What you will do: Set down exactly the lines of the listing below, please, beginning with the first and ending with the line that holds "SrF₂(s) [Fm-3m], etch".
== Segment start ==
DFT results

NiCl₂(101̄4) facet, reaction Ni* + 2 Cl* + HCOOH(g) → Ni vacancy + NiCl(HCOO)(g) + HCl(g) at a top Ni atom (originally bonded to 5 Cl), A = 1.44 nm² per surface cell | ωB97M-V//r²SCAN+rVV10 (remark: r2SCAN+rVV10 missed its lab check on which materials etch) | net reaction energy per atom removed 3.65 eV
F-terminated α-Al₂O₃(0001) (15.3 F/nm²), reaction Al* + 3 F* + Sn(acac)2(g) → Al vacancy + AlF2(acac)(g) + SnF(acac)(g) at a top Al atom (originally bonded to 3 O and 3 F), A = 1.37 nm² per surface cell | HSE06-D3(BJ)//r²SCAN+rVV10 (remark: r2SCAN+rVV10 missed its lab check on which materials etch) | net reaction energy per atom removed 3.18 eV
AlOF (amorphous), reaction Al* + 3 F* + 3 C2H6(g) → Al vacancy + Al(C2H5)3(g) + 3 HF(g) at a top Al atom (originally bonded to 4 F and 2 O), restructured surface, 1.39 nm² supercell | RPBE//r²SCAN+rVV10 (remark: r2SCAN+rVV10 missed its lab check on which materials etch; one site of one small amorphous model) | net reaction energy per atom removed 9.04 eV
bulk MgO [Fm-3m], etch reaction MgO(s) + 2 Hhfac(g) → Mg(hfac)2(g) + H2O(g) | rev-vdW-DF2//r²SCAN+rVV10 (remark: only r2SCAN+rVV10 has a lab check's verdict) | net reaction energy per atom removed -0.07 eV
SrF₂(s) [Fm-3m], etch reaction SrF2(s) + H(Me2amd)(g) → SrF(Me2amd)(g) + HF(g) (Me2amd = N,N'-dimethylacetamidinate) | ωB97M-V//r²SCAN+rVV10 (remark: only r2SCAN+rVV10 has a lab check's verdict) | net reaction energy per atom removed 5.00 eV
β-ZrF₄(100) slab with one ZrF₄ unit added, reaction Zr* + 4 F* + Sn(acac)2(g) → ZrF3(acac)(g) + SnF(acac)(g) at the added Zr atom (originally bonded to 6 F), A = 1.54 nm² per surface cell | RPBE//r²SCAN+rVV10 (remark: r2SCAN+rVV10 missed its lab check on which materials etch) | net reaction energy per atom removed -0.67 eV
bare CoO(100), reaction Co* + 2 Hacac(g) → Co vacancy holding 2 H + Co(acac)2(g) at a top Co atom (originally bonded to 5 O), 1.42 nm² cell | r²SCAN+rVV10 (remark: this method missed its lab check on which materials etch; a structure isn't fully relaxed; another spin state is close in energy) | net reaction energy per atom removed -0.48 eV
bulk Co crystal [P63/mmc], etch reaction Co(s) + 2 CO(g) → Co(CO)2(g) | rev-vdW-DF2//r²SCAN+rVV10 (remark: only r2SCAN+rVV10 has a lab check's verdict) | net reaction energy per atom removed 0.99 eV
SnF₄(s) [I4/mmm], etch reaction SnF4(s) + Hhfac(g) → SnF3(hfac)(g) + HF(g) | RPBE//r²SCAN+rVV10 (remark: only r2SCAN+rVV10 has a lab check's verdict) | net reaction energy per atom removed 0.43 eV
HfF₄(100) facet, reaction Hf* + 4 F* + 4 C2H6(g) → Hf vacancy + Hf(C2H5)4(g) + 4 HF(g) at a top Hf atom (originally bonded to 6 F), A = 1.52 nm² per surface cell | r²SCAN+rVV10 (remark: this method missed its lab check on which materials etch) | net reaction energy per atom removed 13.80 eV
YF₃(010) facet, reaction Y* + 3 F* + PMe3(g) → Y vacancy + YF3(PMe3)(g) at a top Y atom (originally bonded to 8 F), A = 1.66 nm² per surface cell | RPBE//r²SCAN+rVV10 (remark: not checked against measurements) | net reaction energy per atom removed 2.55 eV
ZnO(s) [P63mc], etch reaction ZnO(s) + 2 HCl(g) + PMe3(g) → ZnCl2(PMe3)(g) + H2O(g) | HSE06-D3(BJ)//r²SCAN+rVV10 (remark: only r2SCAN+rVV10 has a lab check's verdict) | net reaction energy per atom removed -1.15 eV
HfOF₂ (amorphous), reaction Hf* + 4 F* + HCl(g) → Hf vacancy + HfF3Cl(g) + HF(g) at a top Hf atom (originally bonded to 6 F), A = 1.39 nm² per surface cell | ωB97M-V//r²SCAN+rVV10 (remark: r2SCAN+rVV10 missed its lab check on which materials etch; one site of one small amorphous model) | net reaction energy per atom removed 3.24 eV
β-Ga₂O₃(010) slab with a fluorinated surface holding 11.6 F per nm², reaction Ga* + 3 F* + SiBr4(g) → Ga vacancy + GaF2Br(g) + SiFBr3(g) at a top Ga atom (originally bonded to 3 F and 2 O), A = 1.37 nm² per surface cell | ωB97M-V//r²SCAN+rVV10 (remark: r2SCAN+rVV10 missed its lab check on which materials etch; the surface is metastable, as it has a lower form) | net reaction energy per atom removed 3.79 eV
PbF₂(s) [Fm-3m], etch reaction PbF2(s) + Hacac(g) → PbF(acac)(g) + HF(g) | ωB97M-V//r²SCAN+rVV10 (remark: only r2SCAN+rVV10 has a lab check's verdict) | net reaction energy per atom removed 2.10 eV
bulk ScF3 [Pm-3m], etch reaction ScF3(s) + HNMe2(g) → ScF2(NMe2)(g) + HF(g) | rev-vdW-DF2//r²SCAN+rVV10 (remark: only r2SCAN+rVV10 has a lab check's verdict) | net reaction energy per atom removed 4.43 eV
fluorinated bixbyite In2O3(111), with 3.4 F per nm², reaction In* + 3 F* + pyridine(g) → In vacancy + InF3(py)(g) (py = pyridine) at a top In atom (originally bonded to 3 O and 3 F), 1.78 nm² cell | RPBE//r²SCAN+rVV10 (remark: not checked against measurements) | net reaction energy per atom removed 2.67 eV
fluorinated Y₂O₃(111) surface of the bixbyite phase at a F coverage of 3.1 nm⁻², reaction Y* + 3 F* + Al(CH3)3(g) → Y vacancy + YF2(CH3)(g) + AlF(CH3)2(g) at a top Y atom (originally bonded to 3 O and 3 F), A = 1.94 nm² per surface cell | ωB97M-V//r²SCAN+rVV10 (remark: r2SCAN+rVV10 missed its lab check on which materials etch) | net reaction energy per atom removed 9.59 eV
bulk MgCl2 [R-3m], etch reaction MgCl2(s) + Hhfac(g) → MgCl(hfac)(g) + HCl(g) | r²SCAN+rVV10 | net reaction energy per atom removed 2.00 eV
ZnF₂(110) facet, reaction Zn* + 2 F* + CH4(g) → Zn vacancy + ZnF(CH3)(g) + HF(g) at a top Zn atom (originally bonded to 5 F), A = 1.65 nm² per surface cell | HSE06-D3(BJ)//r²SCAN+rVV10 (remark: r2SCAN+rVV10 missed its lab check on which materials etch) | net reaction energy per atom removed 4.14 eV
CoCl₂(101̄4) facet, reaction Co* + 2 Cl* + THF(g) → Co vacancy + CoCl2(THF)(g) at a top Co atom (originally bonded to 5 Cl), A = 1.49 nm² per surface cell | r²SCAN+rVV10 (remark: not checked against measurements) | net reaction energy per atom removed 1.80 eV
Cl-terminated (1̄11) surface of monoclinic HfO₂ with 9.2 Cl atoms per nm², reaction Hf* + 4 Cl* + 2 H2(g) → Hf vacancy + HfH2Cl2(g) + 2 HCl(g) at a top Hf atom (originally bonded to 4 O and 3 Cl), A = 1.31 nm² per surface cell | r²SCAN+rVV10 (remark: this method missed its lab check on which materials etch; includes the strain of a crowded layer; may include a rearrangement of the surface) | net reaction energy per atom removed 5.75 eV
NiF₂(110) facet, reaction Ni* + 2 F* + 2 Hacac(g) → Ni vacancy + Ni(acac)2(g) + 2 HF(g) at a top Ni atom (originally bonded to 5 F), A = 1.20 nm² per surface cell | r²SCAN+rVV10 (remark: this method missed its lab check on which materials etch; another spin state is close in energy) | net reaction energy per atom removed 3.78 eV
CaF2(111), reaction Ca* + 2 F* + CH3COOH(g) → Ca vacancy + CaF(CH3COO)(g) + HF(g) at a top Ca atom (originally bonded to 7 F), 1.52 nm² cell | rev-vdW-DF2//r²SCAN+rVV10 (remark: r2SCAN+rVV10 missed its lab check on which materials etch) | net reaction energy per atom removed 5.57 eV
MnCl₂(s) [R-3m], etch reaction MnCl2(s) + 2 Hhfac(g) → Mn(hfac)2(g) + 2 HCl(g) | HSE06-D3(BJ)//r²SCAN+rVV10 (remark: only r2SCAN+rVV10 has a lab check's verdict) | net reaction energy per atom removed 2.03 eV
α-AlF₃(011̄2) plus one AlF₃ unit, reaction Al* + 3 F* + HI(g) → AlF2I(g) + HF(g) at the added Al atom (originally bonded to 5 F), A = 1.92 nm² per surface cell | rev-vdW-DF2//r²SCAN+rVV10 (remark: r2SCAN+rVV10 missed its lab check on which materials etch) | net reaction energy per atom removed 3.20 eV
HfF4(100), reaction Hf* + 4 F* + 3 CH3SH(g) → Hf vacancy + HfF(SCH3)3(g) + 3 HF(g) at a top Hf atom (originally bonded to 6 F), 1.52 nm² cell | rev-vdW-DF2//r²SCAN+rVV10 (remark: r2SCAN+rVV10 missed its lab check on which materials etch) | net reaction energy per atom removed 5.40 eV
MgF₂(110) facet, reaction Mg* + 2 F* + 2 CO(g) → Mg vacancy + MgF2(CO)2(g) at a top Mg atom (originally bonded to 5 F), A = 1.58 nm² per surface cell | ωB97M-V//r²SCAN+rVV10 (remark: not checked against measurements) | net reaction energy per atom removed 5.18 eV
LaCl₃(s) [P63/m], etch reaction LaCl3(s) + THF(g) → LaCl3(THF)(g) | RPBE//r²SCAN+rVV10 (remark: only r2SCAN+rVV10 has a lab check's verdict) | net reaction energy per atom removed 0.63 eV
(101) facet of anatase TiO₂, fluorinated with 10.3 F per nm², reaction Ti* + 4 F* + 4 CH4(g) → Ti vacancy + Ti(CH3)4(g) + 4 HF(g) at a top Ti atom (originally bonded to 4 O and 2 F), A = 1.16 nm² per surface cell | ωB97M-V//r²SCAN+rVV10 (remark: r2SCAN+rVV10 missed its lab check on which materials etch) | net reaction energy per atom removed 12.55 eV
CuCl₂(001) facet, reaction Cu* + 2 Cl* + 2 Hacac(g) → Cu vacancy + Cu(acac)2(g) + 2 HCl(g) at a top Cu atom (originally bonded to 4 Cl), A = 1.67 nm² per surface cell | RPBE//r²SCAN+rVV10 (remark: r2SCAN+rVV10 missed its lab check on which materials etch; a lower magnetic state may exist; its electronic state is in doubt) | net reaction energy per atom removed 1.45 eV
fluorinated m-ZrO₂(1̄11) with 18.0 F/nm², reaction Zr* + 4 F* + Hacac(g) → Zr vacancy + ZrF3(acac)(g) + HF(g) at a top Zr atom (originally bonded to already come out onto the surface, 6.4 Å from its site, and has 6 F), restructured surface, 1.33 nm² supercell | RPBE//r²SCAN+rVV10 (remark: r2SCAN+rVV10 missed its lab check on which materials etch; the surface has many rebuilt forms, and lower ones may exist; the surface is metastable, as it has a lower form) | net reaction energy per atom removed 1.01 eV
== Segment end ==
Output of the task:
DFT results

NiCl₂(101̄4) facet, reaction Ni* + 2 Cl* + HCOOH(g) → Ni vacancy + NiCl(HCOO)(g) + HCl(g) at a top Ni atom (originally bonded to 5 Cl), A = 1.44 nm² per surface cell | ωB97M-V//r²SCAN+rVV10 (remark: r2SCAN+rVV10 missed its lab check on which materials etch) | net reaction energy per atom removed 3.65 eV
F-terminated α-Al₂O₃(0001) (15.3 F/nm²), reaction Al* + 3 F* + Sn(acac)2(g) → Al vacancy + AlF2(acac)(g) + SnF(acac)(g) at a top Al atom (originally bonded to 3 O and 3 F), A = 1.37 nm² per surface cell | HSE06-D3(BJ)//r²SCAN+rVV10 (remark: r2SCAN+rVV10 missed its lab check on which materials etch) | net reaction energy per atom removed 3.18 eV
AlOF (amorphous), reaction Al* + 3 F* + 3 C2H6(g) → Al vacancy + Al(C2H5)3(g) + 3 HF(g) at a top Al atom (originally bonded to 4 F and 2 O), restructured surface, 1.39 nm² supercell | RPBE//r²SCAN+rVV10 (remark: r2SCAN+rVV10 missed its lab check on which materials etch; one site of one small amorphous model) | net reaction energy per atom removed 9.04 eV
bulk MgO [Fm-3m], etch reaction MgO(s) + 2 Hhfac(g) → Mg(hfac)2(g) + H2O(g) | rev-vdW-DF2//r²SCAN+rVV10 (remark: only r2SCAN+rVV10 has a lab check's verdict) | net reaction energy per atom removed -0.07 eV
SrF₂(s) [Fm-3m], etch reaction SrF2(s) + H(Me2amd)(g) → SrF(Me2amd)(g) + HF(g) (Me2amd = N,N'-dimethylacetamidinate) | ωB97M-V//r²SCAN+rVV10 (remark: only r2SCAN+rVV10 has a lab check's verdict) | net reaction energy per atom removed 5.00 eV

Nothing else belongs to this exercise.